How to complete this task:
From the data below, repeat exactly the lines from the line with "Calculations on hcp" to the line with "With optB86b-vdW, we", both included.

*** Opening of Excerpted records ***

Calculated properties

With r²SCAN, we obtain for trigonal Ag2 H1 (P-3m1) a ρλ figure of merit for c-axis transport of 12.69 10⁻¹⁶ Ω m².

With GGA-PBEsol, we obtain for LaRuSi (P4/nmm) a ρλ figure of merit for c-axis transport of 11.96 10⁻¹⁶ Ω m².

Calculations on hexagonal Ag1 Ge1 Li1 (P6_3mc) (on the lattice of LiGaGe) with GGA-PBEsol yield a ρλ figure of merit for c-axis transport of 8.822 10⁻¹⁶ Ω m².

With GGA-PBE, we obtain for B2 ZrRu (Pm-3m) (+1.5% biaxial strain in the (001) plane) a ρλ figure of merit for c-axis transport of 17.45 10⁻¹⁶ Ω m², an energy relative to the unstrained structure of 8.081 meV per atom and an avg. in-plane stress (+ = tension) of 5.119 GPa.

With r²SCAN, we obtain for rhombohedral C2 Hf1 Mo1 W1 (R3m) a ρλ figure of merit for c-axis transport of 10.43 10⁻¹⁶ Ω m².

With GGA-PBEsol, we obtain for TaZr2C2N (P3m1) (on the lattice of HfZr2C2N) a ρλ figure of merit for c-axis transport of 14.88 10⁻¹⁶ Ω m².

Calculations on tetragonal Ga3 Nb1 (I4/mmm) (-0.75% biaxial strain in the (001) plane) with r²SCAN yield a ρλ figure of merit for c-axis transport of 40.13 10⁻¹⁶ Ω m², an energy relative to the unstrained structure of 1.919 meV per atom and an avg. in-plane stress (+ = tension) of -2.684 GPa.

Calculations on tetragonal Ge1 Si1 Ta1 (P4/nmm) (on the lattice of WGeSi) with GGA-PBEsol yield a ρλ figure of merit for c-axis transport of 15.29 10⁻¹⁶ Ω m².

Calculations on L12 PdCu3 (Pm-3m) (+1.6% biaxial strain in the (001) plane, other dimensions held) with r²SCAN yield a ρλ figure of merit for c-axis transport of 8.256 10⁻¹⁶ Ω m², an energy relative to the unstrained structure of 6.676 meV per atom and an avg. in-plane stress (+ = tension) of 5.182 GPa.

With GGA-PBEsol, we obtain for alpha-titanium (P6_3/mmc) (-2.4% biaxial strain in the (0001) plane, other dimensions held) a ρλ figure of merit for c-axis transport of 9.317 10⁻¹⁶ Ω m² and an avg. in-plane stress (+ = tension) of -7.215 GPa.

Calculations on tetragonal Ge3 La1 Rh1 (I4mm) with GGA-PBEsol yield a ρλ figure of merit for c-axis transport of 18.59 10⁻¹⁶ Ω m².

Calculations on IrO2 (P42/mnm) (+2.4% biaxial strain in the (001) plane, other dimensions held) with GGA-PBEsol yield a ρλ figure of merit for c-axis transport of 16.00 10⁻¹⁶ Ω m², an energy relative to the unstrained structure of 21.83 meV per atom and an avg. in-plane stress (+ = tension) of 13.03 GPa.

Calculations on silver (+1.5% biaxial strain in the (001) plane, other dimensions held) with revPBE yield a ρλ figure of merit for c-axis transport of 8.943 10⁻¹⁶ Ω m², an energy relative to the unstrained structure of 4.620 meV per atom and an avg. in-plane stress (+ = tension) of 2.499 GPa.

Calculations on hexagonal Ag2 Au1 Sn1 (P-6m2) with r²SCAN yield a ρλ figure of merit for c-axis transport of 13.10 10⁻¹⁶ Ω m², a Poisson's ratio ν_H in the Hill approximation of 0.454, a longitudinal sound speed in the polycrystalline material of 2.917 km/s, a transverse elastic wave velocity in the polycrystal of 0.849 km/s and a Debye temperature (elastic) of 107.0 K.

Calculations on hexagonal Si2 Ta1 V1 (P-6m2) with r²SCAN yield a ρλ figure of merit for c-axis transport of 11.31 10⁻¹⁶ Ω m².

Calculations on rhombohedral C2 Hf1 V1 W1 (R3m) with GGA-PBEsol yield a ρλ figure of merit for c-axis transport of 15.47 10⁻¹⁶ Ω m².

Calculations on tetragonal lanthanum nickel borocarbide (I4/mmm) with r²SCAN yield a ρλ figure of merit for c-axis transport of 20.53 10⁻¹⁶ Ω m².

Calculations on Li3Ga2 (R-3m) with GGA-PBE yield a ρλ figure of merit for c-axis transport of 17.86 10⁻¹⁶ Ω m².

Calculations on NaCl-type scandium arsenide (+1% biaxial strain in the (001) plane) with r²SCAN yield a ρλ figure of merit for c-axis transport of 54.25 10⁻¹⁶ Ω m², an energy relative to the unstrained structure of 2.830 meV per atom and an avg. in-plane stress (+ = tension) of 2.141 GPa.

With r²SCAN, we obtain for rhombohedral C1 S1 V1 W1 (R3m) a ρλ figure of merit for c-axis transport of 12.46 10⁻¹⁶ Ω m².

Calculations on tetragonal Ca1 P2 Pd2 (I4/mmm) with GGA-PBEsol yield a ρλ figure of merit for c-axis transport of 9.375 10⁻¹⁶ Ω m².

Calculations on hcp magnesium (P6_3/mmc) with r²SCAN yield a ρλ figure of merit for c-axis transport of 9.726 10⁻¹⁶ Ω m².

With optB86b-vdW, we obtain for B2 IrAl (Pm-3m) (-1% biaxial strain in the (001) plane) a ρλ figure of merit for c-axis transport of 12.89 10⁻¹⁶ Ω m², an energy relative to the unstrained structure of 2.611 meV per atom and an avg. in-plane stress (+ = tension) of -2.182 GPa.

With r²SCAN, we obtain for tetragonal Pd2 Si2 Y1 (I4/mmm) a ρλ figure of merit for c-axis transport of 7.523 10⁻¹⁶ Ω m².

*** Close of Excerpted records ***

Response area:
Calculations on hcp magnesium (P6_3/mmc) with r²SCAN yield a ρλ figure of merit for c-axis transport of 9.726 10⁻¹⁶ Ω m².

With optB86b-vdW, we obtain for B2 IrAl (Pm-3m) (-1% biaxial strain in the (001) plane) a ρλ figure of merit for c-axis transport of 12.89 10⁻¹⁶ Ω m², an energy relative to the unstrained structure of 2.611 meV per atom and an avg. in-plane stress (+ = tension) of -2.182 GPa.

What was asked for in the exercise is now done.